* Exercise requirements
Would you please copy every line below that includes the string "Immm"?

[[ Record set open ]]

First-principles data

Formula	Space group	System	Method	V/N [Å³ per atom]
SnLa₂SrO₆	#146	under biaxial strain of +1% in the (0001) plane	DFT-HSE06	15.9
{"compound": "HfTa2Nb", "space_group": "Immm", "method": "r2SCAN meta-GGA", "5d-projected electron count per Hf site in the occupied bands": 3.0, "occupied Hf 5d band centre relative to EF [eV]": -1.63, "5d-projected electron count per Ta site in the occupied bands": 4.0, "occupied Ta 5d band centre relative to EF [eV]": -1.56, "4d-projected electron count per Nb site in the occupied bands": 4.4, "occupied Nb 4d band centre relative to EF [eV]": -1.54}
{"compound": "C14H12O4S", "space_group": "Cc", "method": "r²SCAN+rVV10", "3p-projected electron count per S site in the occupied bands": 1.5, "S 3p-band center vs. VBM (occupied states) [eV]": -7.29}
{"compound": "VCo2Zn", "space_group": "Fm-3m", "method": "r2SCAN meta-GGA", "3d-projected electron count per V site in the occupied bands": 4.1, "occupied V 3d band centre relative to EF [eV]": -2.48, "3d-projected electron count per Co site in the occupied bands": 7.9, "occupied Co 3d band centre relative to EF [eV]": -2.57, "3d-projected electron count per Zn site in the occupied bands": 9.9, "occupied Zn 3d band centre relative to EF [eV]": -7.49}
{"compound": "ScRhGe", "space_group": "Pnma", "method": "r2SCAN meta-GGA", "4p-projected electron count per Ge site in the occupied bands": 3.1, "occupied Ge 4p band centre relative to EF [eV]": -3.40}
{"compound": "Gd(SO4)(OH)", "space_group": "P2_1/c", "method": "r2SCAN meta-GGA", "5d-projected electron count per Gd site in the occupied bands": 1.1, "Gd 5d-band center vs. VBM (occupied states) [eV]": -3.40, "4f-projected electron count per Gd site in the occupied bands": 7.0, "Gd 4f-band center vs. VBM (occupied states) [eV]": -2.42, "1s-projected electron count per H site in the occupied bands": 0.3, "H 1s-band center vs. VBM (occupied states) [eV]": -4.75}
{"compound": "LaInSnGe", "space_group": "Pmmm", "method": "r2SCAN meta-GGA", "5p-projected electron count per In site in the occupied bands": 1.7, "occupied In 5p band centre relative to EF [eV]": -3.18, "5s-projected electron count per Sn site in the occupied bands": 1.4, "occupied Sn 5s band centre relative to EF [eV]": -7.06, "5p-projected electron count per Sn site in the occupied bands": 2.4, "occupied Sn 5p band centre relative to EF [eV]": -2.65}
{"compound": "Ba10MgMn6O24F2", "space_group": "P1", "method": "r²SCAN+U", "2p-projected electron count per F site in the occupied bands": 5.8, "F 2p-band center vs. VBM (occupied states) [eV]": -4.53}
{"compound": "BaRhBiSb", "space_group": "Cmcm", "method": "r²SCAN+rVV10", "6p-projected electron count per Bi site in the occupied bands": 3.4, "occupied Bi 6p band centre relative to EF [eV]": -3.08, "5s-projected electron count per Sb site in the occupied bands": 1.7, "occupied Sb 5s band centre relative to EF [eV]": -9.39, "5p-projected electron count per Sb site in the occupied bands": 3.8, "occupied Sb 5p band centre relative to EF [eV]": -2.72}
{"compound": "CeFe2GeO6", "space_group": "C2/m", "method": "r²SCAN+U", "4s-projected electron count per Ge site in the occupied bands": 0.6, "Ge 4s-band center vs. VBM (occupied states) [eV]": -8.25, "4p-projected electron count per Ge site in the occupied bands": 0.9, "Ge 4p-band center vs. VBM (occupied states) [eV]": -5.46, "2p-projected electron count per O site in the occupied bands": 4.9, "O 2p-band center vs. VBM (occupied states) [eV]": -3.37}
{"compound": "Ba2LuCu3O6", "space_group": "P4/mmm", "method": "r²SCAN+U", "5p-projected electron count per Ba site in the occupied bands": 5.9, "Ba 5p-band center vs. VBM (occupied states) [eV]": -11.44, "5d-projected electron count per Lu site in the occupied bands": 1.2, "Lu 5d-band center vs. VBM (occupied states) [eV]": -3.82, "4f-projected electron count per Lu site in the occupied bands": 14, "Lu 4f-band center vs. VBM (occupied states) [eV]": -3.03}
{"compound": "Sr2In2Ge3", "space_group": "C2/m", "method": "r2SCAN meta-GGA", "4p-projected electron count per Ge site in the occupied bands": 3.3, "occupied Ge 4p band centre relative to EF [eV]": -1.92}
{"compound": "YPt2Cu", "space_group": "P4/mmm", "method": "r2SCAN meta-GGA", "4d-projected electron count per Y site in the occupied bands": 2.2, "occupied Y 4d band centre relative to EF [eV]": -3.93, "5d-projected electron count per Pt site in the occupied bands": 9.0, "occupied Pt 5d band centre relative to EF [eV]": -3.70, "3d-projected electron count per Cu site in the occupied bands": 9.7, "occupied Cu 3d band centre relative to EF [eV]": -3.16}
{"compound": "La3IrIn5", "space_group": "P-62m", "method": "r2SCAN meta-GGA", "5d-projected electron count per La site in the occupied bands": 2.1, "occupied La 5d band centre relative to EF [eV]": -1.88, "4f-projected electron count per La site in the occupied bands": 0.1, "occupied La 4f band centre relative to EF [eV]": -1.48, "5d-projected electron count per Ir site in the occupied bands": 8.0, "occupied Ir 5d band centre relative to EF [eV]": -2.30}
{"compound": "La2Au3ZnGe4", "space_group": "P-4m2", "method": "r2SCAN meta-GGA", "5d-projected electron count per La site in the occupied bands": 2.2, "occupied La 5d band centre relative to EF [eV]": -2.83, "4f-projected electron count per La site in the occupied bands": 0.2, "occupied La 4f band centre relative to EF [eV]": -1.86, "5d-projected electron count per Au site in the occupied bands": 9.5, "occupied Au 5d band centre relative to EF [eV]": -5.57}
{"compound": "K2Pa2USe6", "space_group": "C2/m", "method": "r²SCAN+rVV10", "5f-projected electron count per U site in the occupied bands": 3.1, "occupied U 5f band centre relative to EF [eV]": -0.78, "4p-projected electron count per Se site in the occupied bands": 4.6, "occupied Se 4p band centre relative to EF [eV]": -3.65}
{"compound": "CeZr2F11", "space_group": "Ibam", "method": "r²SCAN+U", "5d-projected electron count per Ce site in the occupied bands": 0.8, "Ce 5d-band center vs. VBM (occupied states) [eV]": -6.41, "4f-projected electron count per Ce site in the occupied bands": 1.1, "Ce 4f-band center vs. VBM (occupied states) [eV]": -0.24, "4d-projected electron count per Zr site in the occupied bands": 1.4, "Zr 4d-band center vs. VBM (occupied states) [eV]": -6.97}
{"compound": "C13H11BrO5", "space_group": "P-1", "method": "r²SCAN+rVV10", "2p-projected electron count per C site in the occupied bands": 2.6, "C 2p-band center vs. VBM (occupied states) [eV]": -5.34, "1s-projected electron count per H site in the occupied bands": 0.7, "H 1s-band center vs. VBM (occupied states) [eV]": -5.61, "2p-projected electron count per O site in the occupied bands": 4.3, "O 2p-band center vs. VBM (occupied states) [eV]": -4.31}
{"compound": "Ba2PtZrO6", "space_group": "Fm-3m", "method": "r2SCAN meta-GGA", "5p-projected electron count per Ba site in the occupied bands": 5.9, "Ba 5p-band center vs. VBM (occupied states) [eV]": -11.14, "5d-projected electron count per Pt site in the occupied bands": 7.6, "Pt 5d-band center vs. VBM (occupied states) [eV]": -3.84, "4d-projected electron count per Zr site in the occupied bands": 2.0, "Zr 4d-band center vs. VBM (occupied states) [eV]": -3.82}
{"compound": "Ba2YFe3O8", "space_group": "P4/mmm", "method": "r²SCAN+U", "5p-projected electron count per Ba site in the occupied bands": 5.9, "Ba 5p-band center vs. VBM (occupied states) [eV]": -11.44, "4d-projected electron count per Y site in the occupied bands": 1.2, "Y 4d-band center vs. VBM (occupied states) [eV]": -4.21, "3d-projected electron count per Fe site in the occupied bands": 5.7, "Fe 3d-band center vs. VBM (occupied states) [eV]": -6.19}
{"compound": "C9H10N2S2", "space_group": "P-1", "method": "r²SCAN+rVV10", "3p-projected electron count per S site in the occupied bands": 4.0, "S 3p-band center vs. VBM (occupied states) [eV]": -2.17}
{"compound": "Eu2YbNbO6", "space_group": "P2_1/c", "method": "r2SCAN meta-GGA", "5d-projected electron count per Eu site in the occupied bands": 0.9, "Eu 5d-band center vs. VBM (occupied states) [eV]": -5.23, "4f-projected electron count per Eu site in the occupied bands": 6.7, "Eu 4f-band center vs. VBM (occupied states) [eV]": -0.31, "5d-projected electron count per Yb site in the occupied bands": 1.0, "Yb 5d-band center vs. VBM (occupied states) [eV]": -5.39}
{"compound": "MgMnF4", "space_group": "P21/c", "method": "r²SCAN+U", "3d-projected electron count per Mn site in the occupied bands": 5.1, "Mn 3d-band center vs. VBM (occupied states) [eV]": -1.62, "2p-projected electron count per F site in the occupied bands": 5.8, "F 2p-band center vs. VBM (occupied states) [eV]": -4.29}
{"compound": "C15H14N2OS2", "space_group": "P-1", "method": "r²SCAN+rVV10", "2p-projected electron count per C site in the occupied bands": 2.7, "C 2p-band center vs. VBM (occupied states) [eV]": -5.28, "1s-projected electron count per H site in the occupied bands": 0.6, "H 1s-band center vs. VBM (occupied states) [eV]": -6.36, "2p-projected electron count per O site in the occupied bands": 4.6, "O 2p-band center vs. VBM (occupied states) [eV]": -4.25}
{"compound": "CsBiCr2O8", "space_group": "P-3", "method": "r2SCAN meta-GGA", "5p-projected electron count per Cs site in the occupied bands": 6.0, "Cs 5p-band center vs. VBM (occupied states) [eV]": -6.00, "6s-projected electron count per Bi site in the occupied bands": 1.7, "Bi 6s-band center vs. VBM (occupied states) [eV]": -7.60, "6p-projected electron count per Bi site in the occupied bands": 1.1, "Bi 6p-band center vs. VBM (occupied states) [eV]": -4.38}
{"compound": "Ti2WIn", "space_group": "P4/mmm", "method": "r2SCAN meta-GGA", "3d-projected electron count per Ti site in the occupied bands": 2.9, "occupied Ti 3d band centre relative to EF [eV]": -1.61, "5d-projected electron count per W site in the occupied bands": 5.1, "occupied W 5d band centre relative to EF [eV]": -1.85, "5s-projected electron count per In site in the occupied bands": 1.1, "occupied In 5s band centre relative to EF [eV]": -6.20}
{"compound": "C6H10CoO6", "space_group": "C2/c", "method": "r²SCAN+U+rVV10", "2p-projected electron count per O site in the occupied bands": 4.7, "O 2p-band center vs. VBM (occupied states) [eV]": -3.83}
{"compound": "MgNiP", "space_group": "Pnma", "method": "r2SCAN meta-GGA", "3d-projected electron count per Ni site in the occupied bands": 9.0, "occupied Ni 3d band centre relative to EF [eV]": -2.39, "3p-projected electron count per P site in the occupied bands": 4.4, "occupied P 3p band centre relative to EF [eV]": -4.69}
{"compound": "Pd3PtBi2", "space_group": "Immm", "method": "r2SCAN meta-GGA", "4d-projected electron count per Pd site in the occupied bands": 9.4, "occupied Pd 4d band centre relative to EF [eV]": -2.86, "5d-projected electron count per Pt site in the occupied bands": 9.1, "occupied Pt 5d band centre relative to EF [eV]": -3.03, "6s-projected electron count per Bi site in the occupied bands": 1.8, "occupied Bi 6s band centre relative to EF [eV]": -11.09}
{"compound": "LaInGa2", "space_group": "P4/mmm", "method": "r2SCAN meta-GGA", "5p-projected electron count per In site in the occupied bands": 1.7, "occupied In 5p band centre relative to EF [eV]": -2.98, "4s-projected electron count per Ga site in the occupied bands": 1.2, "occupied Ga 4s band centre relative to EF [eV]": -5.56, "4p-projected electron count per Ga site in the occupied bands": 1.8, "occupied Ga 4p band centre relative to EF [eV]": -2.47}
{"compound": "RbCaAlTe3", "space_group": "Cmcm", "method": "r²SCAN+rVV10", "4p-projected electron count per Rb site in the occupied bands": 6.0, "Rb 4p-band center vs. VBM (occupied states) [eV]": -11.11, "3p-projected electron count per Al site in the occupied bands": 1.9, "5s-projected electron count per Te site in the occupied bands": 1.8, "Te 5s-band center vs. VBM (occupied states) [eV]": -10.38, "5p-projected electron count per Te site in the occupied bands": 4.9}
{"compound": "Cu9Ga2Al", "space_group": "P4/mmm", "method": "r2SCAN meta-GGA", "3p-projected electron count per Al site in the occupied bands": 2.7, "occupied Al 3p band centre relative to EF [eV]": -4.17}
{"compound": "Hf2Mn2In", "space_group": "Cmmm", "method": "r2SCAN meta-GGA", "5d-projected electron count per Hf site in the occupied bands": 3.2, "occupied Hf 5d band centre relative to EF [eV]": -2.19, "3d-projected electron count per Mn site in the occupied bands": 5.6, "occupied Mn 3d band centre relative to EF [eV]": -2.87, "5s-projected electron count per In site in the occupied bands": 1.1, "occupied In 5s band centre relative to EF [eV]": -6.28}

[[ Record set closed ]]

* Reply
{"compound": "HfTa2Nb", "space_group": "Immm", "method": "r2SCAN meta-GGA", "5d-projected electron count per Hf site in the occupied bands": 3.0, "occupied Hf 5d band centre relative to EF [eV]": -1.63, "5d-projected electron count per Ta site in the occupied bands": 4.0, "occupied Ta 5d band centre relative to EF [eV]": -1.56, "4d-projected electron count per Nb site in the occupied bands": 4.4, "occupied Nb 4d band centre relative to EF [eV]": -1.54}
{"compound": "Pd3PtBi2", "space_group": "Immm", "method": "r2SCAN meta-GGA", "4d-projected electron count per Pd site in the occupied bands": 9.4, "occupied Pd 4d band centre relative to EF [eV]": -2.86, "5d-projected electron count per Pt site in the occupied bands": 9.1, "occupied Pt 5d band centre relative to EF [eV]": -3.03, "6s-projected electron count per Bi site in the occupied bands": 1.8, "occupied Bi 6s band centre relative to EF [eV]": -11.09}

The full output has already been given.